» WHAT IS BEING ASKED
What is the number of lines in the data below that hold the word "intermetallic"? Give nothing beyond that number.

» DATA
┌──
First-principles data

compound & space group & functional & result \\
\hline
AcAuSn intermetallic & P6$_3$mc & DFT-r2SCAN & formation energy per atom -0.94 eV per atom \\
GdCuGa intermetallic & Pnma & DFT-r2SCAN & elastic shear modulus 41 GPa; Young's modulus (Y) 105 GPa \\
└──
┌──
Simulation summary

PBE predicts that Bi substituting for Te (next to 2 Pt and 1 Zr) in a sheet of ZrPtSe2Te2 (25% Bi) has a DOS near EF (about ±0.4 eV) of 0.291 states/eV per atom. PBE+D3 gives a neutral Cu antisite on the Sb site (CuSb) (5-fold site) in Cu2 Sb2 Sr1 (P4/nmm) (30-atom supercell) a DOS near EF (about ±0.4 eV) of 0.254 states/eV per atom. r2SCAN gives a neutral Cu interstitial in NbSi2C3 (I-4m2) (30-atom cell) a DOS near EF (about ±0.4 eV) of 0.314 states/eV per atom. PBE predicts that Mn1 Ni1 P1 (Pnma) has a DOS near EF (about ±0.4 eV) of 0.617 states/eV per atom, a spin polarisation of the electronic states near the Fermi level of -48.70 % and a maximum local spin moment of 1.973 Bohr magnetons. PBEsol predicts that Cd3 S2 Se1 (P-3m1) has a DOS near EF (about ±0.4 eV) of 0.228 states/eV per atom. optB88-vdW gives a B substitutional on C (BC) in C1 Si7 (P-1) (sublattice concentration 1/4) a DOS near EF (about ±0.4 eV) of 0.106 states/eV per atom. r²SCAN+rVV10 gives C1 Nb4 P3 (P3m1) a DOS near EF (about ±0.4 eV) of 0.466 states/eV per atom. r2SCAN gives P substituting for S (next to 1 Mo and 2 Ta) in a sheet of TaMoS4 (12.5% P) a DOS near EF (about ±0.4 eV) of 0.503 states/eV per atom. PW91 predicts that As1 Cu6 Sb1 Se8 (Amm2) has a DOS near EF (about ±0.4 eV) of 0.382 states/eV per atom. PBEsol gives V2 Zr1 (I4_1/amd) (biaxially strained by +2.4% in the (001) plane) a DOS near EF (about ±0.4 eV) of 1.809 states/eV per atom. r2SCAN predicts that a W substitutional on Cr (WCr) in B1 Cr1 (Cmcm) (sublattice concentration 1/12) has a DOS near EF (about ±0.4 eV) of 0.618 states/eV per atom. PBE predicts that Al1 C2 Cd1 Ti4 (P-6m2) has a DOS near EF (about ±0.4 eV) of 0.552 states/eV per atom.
└──
» ANSWER
2